Output the data below line for line, exactly, up to and including the line where "0.584 states/eV per atom |" appears.

Records from a dataset
<<<<
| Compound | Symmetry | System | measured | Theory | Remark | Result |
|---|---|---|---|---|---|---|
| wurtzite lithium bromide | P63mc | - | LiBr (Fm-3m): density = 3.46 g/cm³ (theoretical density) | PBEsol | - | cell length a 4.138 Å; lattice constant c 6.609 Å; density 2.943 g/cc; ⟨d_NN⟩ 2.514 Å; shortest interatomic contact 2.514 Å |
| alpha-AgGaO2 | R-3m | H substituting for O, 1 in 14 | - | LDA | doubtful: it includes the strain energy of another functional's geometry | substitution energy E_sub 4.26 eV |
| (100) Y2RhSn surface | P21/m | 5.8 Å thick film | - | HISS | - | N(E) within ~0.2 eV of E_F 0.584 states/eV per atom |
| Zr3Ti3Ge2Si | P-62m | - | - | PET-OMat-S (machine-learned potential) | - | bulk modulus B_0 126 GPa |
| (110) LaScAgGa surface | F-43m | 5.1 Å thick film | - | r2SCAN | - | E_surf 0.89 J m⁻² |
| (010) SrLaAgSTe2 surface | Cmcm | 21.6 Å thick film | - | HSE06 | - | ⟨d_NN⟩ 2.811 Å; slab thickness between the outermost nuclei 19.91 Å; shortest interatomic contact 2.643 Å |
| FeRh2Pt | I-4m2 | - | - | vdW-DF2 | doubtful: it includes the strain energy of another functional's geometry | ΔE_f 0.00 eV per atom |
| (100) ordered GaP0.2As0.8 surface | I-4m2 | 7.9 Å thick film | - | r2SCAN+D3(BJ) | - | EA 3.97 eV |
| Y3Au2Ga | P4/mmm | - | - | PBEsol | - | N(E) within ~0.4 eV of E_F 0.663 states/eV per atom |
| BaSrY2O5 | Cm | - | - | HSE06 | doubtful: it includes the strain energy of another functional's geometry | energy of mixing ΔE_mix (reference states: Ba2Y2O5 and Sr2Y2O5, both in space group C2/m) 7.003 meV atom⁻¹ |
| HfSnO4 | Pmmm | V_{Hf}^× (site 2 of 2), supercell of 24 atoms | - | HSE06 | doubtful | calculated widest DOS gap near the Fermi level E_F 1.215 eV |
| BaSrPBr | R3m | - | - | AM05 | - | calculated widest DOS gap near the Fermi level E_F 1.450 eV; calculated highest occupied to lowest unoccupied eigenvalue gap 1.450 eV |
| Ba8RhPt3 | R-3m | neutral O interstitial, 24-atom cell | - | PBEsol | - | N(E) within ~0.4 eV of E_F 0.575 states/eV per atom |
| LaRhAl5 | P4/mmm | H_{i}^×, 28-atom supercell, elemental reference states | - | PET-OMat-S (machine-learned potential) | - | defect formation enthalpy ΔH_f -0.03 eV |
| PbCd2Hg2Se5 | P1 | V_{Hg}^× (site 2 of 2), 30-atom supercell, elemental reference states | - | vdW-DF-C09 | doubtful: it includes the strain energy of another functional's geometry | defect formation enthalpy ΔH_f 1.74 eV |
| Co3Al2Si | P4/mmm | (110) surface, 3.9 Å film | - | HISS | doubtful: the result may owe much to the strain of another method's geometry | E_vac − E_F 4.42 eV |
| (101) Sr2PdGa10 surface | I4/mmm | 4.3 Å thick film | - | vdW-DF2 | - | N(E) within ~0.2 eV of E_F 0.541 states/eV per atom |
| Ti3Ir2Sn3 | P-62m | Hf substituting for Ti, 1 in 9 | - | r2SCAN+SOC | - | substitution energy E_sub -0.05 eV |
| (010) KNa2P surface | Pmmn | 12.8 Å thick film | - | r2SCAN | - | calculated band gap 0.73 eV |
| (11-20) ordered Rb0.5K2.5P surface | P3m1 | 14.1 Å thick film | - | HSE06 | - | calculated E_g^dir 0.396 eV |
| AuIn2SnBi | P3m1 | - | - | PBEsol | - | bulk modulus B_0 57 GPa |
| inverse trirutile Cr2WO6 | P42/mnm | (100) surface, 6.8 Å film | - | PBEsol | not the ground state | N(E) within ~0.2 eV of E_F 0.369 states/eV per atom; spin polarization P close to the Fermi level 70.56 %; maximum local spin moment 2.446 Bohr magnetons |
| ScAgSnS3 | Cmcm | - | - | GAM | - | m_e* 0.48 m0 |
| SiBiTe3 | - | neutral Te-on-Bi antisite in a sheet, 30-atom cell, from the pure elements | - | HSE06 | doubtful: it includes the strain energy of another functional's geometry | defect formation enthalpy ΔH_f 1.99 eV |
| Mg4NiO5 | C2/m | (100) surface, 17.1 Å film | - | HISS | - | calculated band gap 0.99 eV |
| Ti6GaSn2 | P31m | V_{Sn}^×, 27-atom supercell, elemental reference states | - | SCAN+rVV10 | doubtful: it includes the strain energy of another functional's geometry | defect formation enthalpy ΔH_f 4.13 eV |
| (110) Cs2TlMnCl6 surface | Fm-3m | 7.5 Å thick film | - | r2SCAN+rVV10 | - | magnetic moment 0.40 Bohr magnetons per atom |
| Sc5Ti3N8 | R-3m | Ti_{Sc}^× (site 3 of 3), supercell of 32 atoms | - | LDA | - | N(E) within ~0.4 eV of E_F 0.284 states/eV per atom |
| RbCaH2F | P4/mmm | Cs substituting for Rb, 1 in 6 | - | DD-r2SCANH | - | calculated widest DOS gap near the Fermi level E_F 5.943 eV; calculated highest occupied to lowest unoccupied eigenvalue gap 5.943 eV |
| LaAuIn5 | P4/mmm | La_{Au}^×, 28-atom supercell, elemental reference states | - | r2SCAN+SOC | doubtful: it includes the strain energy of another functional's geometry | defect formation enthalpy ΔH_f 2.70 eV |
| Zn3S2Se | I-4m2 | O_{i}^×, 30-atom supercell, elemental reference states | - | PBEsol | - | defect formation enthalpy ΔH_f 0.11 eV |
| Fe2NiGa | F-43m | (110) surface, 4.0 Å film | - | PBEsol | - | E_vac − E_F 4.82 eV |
>>>>
RESPONSE AREA.
| Compound | Symmetry | System | measured | Theory | Remark | Result |
|---|---|---|---|---|---|---|
| wurtzite lithium bromide | P63mc | - | LiBr (Fm-3m): density = 3.46 g/cm³ (theoretical density) | PBEsol | - | cell length a 4.138 Å; lattice constant c 6.609 Å; density 2.943 g/cc; ⟨d_NN⟩ 2.514 Å; shortest interatomic contact 2.514 Å |
| alpha-AgGaO2 | R-3m | H substituting for O, 1 in 14 | - | LDA | doubtful: it includes the strain energy of another functional's geometry | substitution energy E_sub 4.26 eV |
| (100) Y2RhSn surface | P21/m | 5.8 Å thick film | - | HISS | - | N(E) within ~0.2 eV of E_F 0.584 states/eV per atom |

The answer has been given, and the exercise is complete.